Exactly the lines from the one containing "In the ML-HSE06" through the final line of the data are to be written out again, with nothing added.

> _SUPPLIED RECORDS_:
-=-=-=-=-

Throughout this document, values are a machine-learned model's estimates of what the named functional would produce, not calculations or measurements. Some random noise has been added.

Checked the ML-r²SCAN solute segregation energy (energy with the dopant at its preferred interface site less that with it in the semiconductor) for the Na interstitial at the interface between FeCo₂Si and Si (110) (remark: an idealized interface) and got -1.4 eV.
Checked the ML-r²SCAN relaxed interfacial work of separation for W (110) on Al₂SiO₅ (001) with an amount of O equivalent to 0.56 ML trapped beneath the film (remark: not checked against measurements) and got 0.74 J/m^2.
The ML-r2SCAN+rVV10 result for the relaxed work of adhesion of Ag (001) on TiC (001) with F at 1.11 monolayer coverage trapped beneath the film (remark: this method has passed no lab check, and failed one on pairs that react) is 2.2 J/m^2.
Property: relaxed work of separation (impurity left on the energetically preferred surface); system: an overlayer of Cr (110) on MgO (110) with Mn at a dose of 2.7e14 cm^-2 at the buried interface (remark: this method failed a lab check: a work of adhesion's change between two substrates); ML-r2SCAN+rVV10 value: about 2.9 J/m^2.
The binding energy (positive if they attract) (between neutral defects) for a pair made of Cu in an interstitial position and Sc in an interstitial position (Cu(i)–Sc(i)) in silicon, according to ML-HSE06, is 0.5 eV.
For the segregation energy per atom (most stable interface position minus a position inside the semiconductor) for F at an interstitial site where RhSi meets Ge (100) (remark: an idealized interface), the ML-r²SCAN value is -0.8 eV.
In the ML-HSE06 description of the vacancy-centred Si2AsV cluster in diamond-cubic Ge (Fd-3m), the total association energy (energy released when the vacancy and all dopants come together, all species neutral) is 1.43 eV.
Within ML-r²SCAN, the interfacial dopant segregation energy for interstitial Hf at the interface that Si (110) forms with LaIr₂ (remark: an idealized interface) comes to -2.5 eV.
Density functional theory with ML-HSE06 puts the interstitial detachment energy (cost of moving the added interstitial far from the cluster, all species neutral) for interstitial Nb held at a vacant site bordered by four C in substitutional positions in diamond cubic Si (Fd-3m) at about 3.6 eV.
For the binding energy (positive if they attract) (between neutral defects) of the palladium-hafnium pair (Pd_i–Hf_Mo) in 2H-MoS2 (P63/mmc), ML-HSE06 yields 1.58 eV.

-=-=-=-=-

> _SOLUTION TO THIS TASK_:
In the ML-HSE06 description of the vacancy-centred Si2AsV cluster in diamond-cubic Ge (Fd-3m), the total association energy (energy released when the vacancy and all dopants come together, all species neutral) is 1.43 eV.
Within ML-r²SCAN, the interfacial dopant segregation energy for interstitial Hf at the interface that Si (110) forms with LaIr₂ (remark: an idealized interface) comes to -2.5 eV.
Density functional theory with ML-HSE06 puts the interstitial detachment energy (cost of moving the added interstitial far from the cluster, all species neutral) for interstitial Nb held at a vacant site bordered by four C in substitutional positions in diamond cubic Si (Fd-3m) at about 3.6 eV.
For the binding energy (positive if they attract) (between neutral defects) of the palladium-hafnium pair (Pd_i–Hf_Mo) in 2H-MoS2 (P63/mmc), ML-HSE06 yields 1.58 eV.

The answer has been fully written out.